* Your goal *
Count how many lines of the material contain the string "conditions", then give that number and nothing more.

**********

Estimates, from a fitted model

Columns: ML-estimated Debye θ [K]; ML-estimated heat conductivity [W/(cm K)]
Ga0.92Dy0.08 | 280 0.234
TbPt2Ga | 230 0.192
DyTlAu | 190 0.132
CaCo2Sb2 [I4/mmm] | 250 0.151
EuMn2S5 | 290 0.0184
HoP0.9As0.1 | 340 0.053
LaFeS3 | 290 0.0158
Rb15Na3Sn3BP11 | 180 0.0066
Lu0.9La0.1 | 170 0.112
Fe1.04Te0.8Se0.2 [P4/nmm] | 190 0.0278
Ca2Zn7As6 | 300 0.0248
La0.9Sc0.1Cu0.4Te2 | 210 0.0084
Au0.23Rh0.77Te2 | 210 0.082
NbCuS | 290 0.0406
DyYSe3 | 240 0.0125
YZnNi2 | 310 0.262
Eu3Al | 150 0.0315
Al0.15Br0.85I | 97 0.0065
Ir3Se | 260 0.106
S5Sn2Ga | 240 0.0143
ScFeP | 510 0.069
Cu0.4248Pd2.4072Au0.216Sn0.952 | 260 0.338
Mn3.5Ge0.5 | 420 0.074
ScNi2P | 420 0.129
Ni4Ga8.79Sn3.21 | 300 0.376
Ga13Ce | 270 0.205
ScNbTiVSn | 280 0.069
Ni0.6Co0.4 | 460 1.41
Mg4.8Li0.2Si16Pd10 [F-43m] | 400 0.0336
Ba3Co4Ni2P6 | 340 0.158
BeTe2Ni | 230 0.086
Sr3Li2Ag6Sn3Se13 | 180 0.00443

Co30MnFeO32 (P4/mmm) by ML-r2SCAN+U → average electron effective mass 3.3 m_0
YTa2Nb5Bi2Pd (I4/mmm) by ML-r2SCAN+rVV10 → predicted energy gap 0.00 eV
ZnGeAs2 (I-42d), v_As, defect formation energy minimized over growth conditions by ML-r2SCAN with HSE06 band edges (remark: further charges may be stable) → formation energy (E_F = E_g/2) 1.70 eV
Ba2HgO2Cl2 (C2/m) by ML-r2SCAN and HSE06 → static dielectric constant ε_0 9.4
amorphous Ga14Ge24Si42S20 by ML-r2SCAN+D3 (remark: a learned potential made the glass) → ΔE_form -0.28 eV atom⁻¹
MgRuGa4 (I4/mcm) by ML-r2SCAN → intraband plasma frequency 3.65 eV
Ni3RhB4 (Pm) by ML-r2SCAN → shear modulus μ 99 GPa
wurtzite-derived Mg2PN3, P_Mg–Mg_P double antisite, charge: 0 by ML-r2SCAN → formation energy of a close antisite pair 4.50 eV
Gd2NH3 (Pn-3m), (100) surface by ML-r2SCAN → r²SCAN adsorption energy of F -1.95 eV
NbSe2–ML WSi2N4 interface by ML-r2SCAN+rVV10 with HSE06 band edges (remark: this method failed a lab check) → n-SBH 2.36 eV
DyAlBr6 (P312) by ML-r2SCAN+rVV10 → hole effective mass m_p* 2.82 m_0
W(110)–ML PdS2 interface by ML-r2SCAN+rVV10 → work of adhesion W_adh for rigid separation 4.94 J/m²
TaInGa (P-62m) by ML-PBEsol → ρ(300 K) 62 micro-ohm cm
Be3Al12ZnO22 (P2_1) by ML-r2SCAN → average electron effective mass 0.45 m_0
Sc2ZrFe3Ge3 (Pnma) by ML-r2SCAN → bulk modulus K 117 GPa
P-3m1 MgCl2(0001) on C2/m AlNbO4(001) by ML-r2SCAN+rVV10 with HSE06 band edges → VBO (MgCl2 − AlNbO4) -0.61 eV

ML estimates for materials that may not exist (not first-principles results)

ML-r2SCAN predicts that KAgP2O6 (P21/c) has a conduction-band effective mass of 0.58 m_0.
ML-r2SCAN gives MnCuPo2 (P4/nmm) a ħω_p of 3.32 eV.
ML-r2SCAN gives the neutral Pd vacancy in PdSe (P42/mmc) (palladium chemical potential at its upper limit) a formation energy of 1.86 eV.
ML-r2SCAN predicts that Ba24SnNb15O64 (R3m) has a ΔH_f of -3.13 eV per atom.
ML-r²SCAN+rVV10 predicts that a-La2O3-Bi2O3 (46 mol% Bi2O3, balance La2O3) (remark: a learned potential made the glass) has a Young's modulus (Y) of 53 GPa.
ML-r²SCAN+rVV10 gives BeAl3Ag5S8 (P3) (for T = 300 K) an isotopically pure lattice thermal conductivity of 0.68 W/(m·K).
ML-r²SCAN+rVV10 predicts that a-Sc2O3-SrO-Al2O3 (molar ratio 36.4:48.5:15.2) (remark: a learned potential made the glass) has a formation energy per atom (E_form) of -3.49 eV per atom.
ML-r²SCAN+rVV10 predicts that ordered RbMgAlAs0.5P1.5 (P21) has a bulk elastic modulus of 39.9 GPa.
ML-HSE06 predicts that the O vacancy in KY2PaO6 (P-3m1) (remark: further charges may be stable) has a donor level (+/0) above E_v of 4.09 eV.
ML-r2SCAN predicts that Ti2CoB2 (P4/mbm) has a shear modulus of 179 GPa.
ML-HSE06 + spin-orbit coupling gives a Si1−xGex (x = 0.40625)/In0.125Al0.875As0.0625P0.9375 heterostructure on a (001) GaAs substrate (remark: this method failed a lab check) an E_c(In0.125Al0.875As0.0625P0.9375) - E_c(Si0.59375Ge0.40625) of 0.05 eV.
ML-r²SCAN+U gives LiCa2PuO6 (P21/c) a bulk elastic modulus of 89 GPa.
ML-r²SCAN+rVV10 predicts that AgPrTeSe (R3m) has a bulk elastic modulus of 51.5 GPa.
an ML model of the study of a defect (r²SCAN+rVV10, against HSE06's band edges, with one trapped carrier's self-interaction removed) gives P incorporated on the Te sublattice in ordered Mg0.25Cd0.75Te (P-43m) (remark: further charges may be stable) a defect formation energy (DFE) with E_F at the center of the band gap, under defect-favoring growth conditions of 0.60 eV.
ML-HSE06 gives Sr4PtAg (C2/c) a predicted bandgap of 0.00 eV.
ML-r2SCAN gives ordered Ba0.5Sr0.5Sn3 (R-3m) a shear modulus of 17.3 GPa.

**********

* Written reply *
2